INSTRUCTIONS FOR THE TASK: Please set down every record exactly as it appears below.

DATA SECTION:

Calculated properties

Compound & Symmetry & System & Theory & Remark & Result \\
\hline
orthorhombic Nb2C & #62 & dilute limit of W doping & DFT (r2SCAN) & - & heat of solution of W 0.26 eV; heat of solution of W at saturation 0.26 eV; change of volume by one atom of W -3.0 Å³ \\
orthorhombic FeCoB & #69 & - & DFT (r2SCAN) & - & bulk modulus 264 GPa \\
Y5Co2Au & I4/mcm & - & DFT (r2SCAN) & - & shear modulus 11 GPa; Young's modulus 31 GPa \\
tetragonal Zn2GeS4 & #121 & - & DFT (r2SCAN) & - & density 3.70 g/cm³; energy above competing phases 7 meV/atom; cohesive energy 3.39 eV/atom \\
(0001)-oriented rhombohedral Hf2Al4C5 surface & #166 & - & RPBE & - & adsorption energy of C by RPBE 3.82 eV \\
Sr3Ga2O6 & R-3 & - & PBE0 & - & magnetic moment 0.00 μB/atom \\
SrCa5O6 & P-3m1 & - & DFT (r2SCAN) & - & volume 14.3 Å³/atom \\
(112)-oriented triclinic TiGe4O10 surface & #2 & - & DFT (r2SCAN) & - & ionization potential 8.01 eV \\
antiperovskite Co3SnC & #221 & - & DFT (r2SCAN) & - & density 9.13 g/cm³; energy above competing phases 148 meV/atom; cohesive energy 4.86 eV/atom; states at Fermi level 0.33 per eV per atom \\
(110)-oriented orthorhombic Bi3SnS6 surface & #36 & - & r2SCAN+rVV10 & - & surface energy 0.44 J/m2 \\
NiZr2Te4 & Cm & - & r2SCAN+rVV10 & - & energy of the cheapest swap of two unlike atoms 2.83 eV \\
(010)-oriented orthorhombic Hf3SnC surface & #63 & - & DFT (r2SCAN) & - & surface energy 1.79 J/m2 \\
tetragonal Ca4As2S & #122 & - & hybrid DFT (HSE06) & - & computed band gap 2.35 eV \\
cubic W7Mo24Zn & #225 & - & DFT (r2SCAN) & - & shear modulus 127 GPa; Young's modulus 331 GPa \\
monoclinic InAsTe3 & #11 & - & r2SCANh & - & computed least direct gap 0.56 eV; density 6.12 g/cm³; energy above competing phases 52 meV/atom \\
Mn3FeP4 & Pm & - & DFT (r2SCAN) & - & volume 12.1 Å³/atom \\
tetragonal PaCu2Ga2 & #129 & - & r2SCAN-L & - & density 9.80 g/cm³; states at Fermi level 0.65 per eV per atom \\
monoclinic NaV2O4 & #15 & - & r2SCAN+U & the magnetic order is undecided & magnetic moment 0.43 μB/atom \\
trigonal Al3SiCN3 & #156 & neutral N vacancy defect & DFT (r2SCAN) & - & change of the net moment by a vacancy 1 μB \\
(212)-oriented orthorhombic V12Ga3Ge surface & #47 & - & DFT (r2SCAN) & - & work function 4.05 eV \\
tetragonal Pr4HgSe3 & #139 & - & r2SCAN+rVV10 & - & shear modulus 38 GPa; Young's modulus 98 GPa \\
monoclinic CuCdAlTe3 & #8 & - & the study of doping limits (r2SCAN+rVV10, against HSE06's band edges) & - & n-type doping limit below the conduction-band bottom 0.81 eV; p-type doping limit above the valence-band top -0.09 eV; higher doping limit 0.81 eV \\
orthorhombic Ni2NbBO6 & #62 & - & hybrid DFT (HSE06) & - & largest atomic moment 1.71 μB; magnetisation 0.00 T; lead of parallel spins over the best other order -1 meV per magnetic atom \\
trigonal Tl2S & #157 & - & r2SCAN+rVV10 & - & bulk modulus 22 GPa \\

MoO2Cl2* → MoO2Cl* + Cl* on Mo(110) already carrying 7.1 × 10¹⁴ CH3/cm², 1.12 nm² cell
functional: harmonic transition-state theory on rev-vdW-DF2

OUTPUT BELOW:
Calculated properties

Compound & Symmetry & System & Theory & Remark & Result \\
\hline
orthorhombic Nb2C & #62 & dilute limit of W doping & DFT (r2SCAN) & - & heat of solution of W 0.26 eV; heat of solution of W at saturation 0.26 eV; change of volume by one atom of W -3.0 Å³ \\
orthorhombic FeCoB & #69 & - & DFT (r2SCAN) & - & bulk modulus 264 GPa \\
Y5Co2Au & I4/mcm & - & DFT (r2SCAN) & - & shear modulus 11 GPa; Young's modulus 31 GPa \\
tetragonal Zn2GeS4 & #121 & - & DFT (r2SCAN) & - & density 3.70 g/cm³; energy above competing phases 7 meV/atom; cohesive energy 3.39 eV/atom \\
(0001)-oriented rhombohedral Hf2Al4C5 surface & #166 & - & RPBE & - & adsorption energy of C by RPBE 3.82 eV \\
Sr3Ga2O6 & R-3 & - & PBE0 & - & magnetic moment 0.00 μB/atom \\
SrCa5O6 & P-3m1 & - & DFT (r2SCAN) & - & volume 14.3 Å³/atom \\
(112)-oriented triclinic TiGe4O10 surface & #2 & - & DFT (r2SCAN) & - & ionization potential 8.01 eV \\
antiperovskite Co3SnC & #221 & - & DFT (r2SCAN) & - & density 9.13 g/cm³; energy above competing phases 148 meV/atom; cohesive energy 4.86 eV/atom; states at Fermi level 0.33 per eV per atom \\
(110)-oriented orthorhombic Bi3SnS6 surface & #36 & - & r2SCAN+rVV10 & - & surface energy 0.44 J/m2 \\
NiZr2Te4 & Cm & - & r2SCAN+rVV10 & - & energy of the cheapest swap of two unlike atoms 2.83 eV \\
(010)-oriented orthorhombic Hf3SnC surface & #63 & - & DFT (r2SCAN) & - & surface energy 1.79 J/m2 \\
tetragonal Ca4As2S & #122 & - & hybrid DFT (HSE06) & - & computed band gap 2.35 eV \\
cubic W7Mo24Zn & #225 & - & DFT (r2SCAN) & - & shear modulus 127 GPa; Young's modulus 331 GPa \\
monoclinic InAsTe3 & #11 & - & r2SCANh & - & computed least direct gap 0.56 eV; density 6.12 g/cm³; energy above competing phases 52 meV/atom \\
Mn3FeP4 & Pm & - & DFT (r2SCAN) & - & volume 12.1 Å³/atom \\
tetragonal PaCu2Ga2 & #129 & - & r2SCAN-L & - & density 9.80 g/cm³; states at Fermi level 0.65 per eV per atom \\
monoclinic NaV2O4 & #15 & - & r2SCAN+U & the magnetic order is undecided & magnetic moment 0.43 μB/atom \\
trigonal Al3SiCN3 & #156 & neutral N vacancy defect & DFT (r2SCAN) & - & change of the net moment by a vacancy 1 μB \\
(212)-oriented orthorhombic V12Ga3Ge surface & #47 & - & DFT (r2SCAN) & - & work function 4.05 eV \\
tetragonal Pr4HgSe3 & #139 & - & r2SCAN+rVV10 & - & shear modulus 38 GPa; Young's modulus 98 GPa \\
monoclinic CuCdAlTe3 & #8 & - & the study of doping limits (r2SCAN+rVV10, against HSE06's band edges) & - & n-type doping limit below the conduction-band bottom 0.81 eV; p-type doping limit above the valence-band top -0.09 eV; higher doping limit 0.81 eV \\
orthorhombic Ni2NbBO6 & #62 & - & hybrid DFT (HSE06) & - & largest atomic moment 1.71 μB; magnetisation 0.00 T; lead of parallel spins over the best other order -1 meV per magnetic atom \\
trigonal Tl2S & #157 & - & r2SCAN+rVV10 & - & bulk modulus 22 GPa \\

MoO2Cl2* → MoO2Cl* + Cl* on Mo(110) already carrying 7.1 × 10¹⁴ CH3/cm², 1.12 nm² cell
functional: harmonic transition-state theory on rev-vdW-DF2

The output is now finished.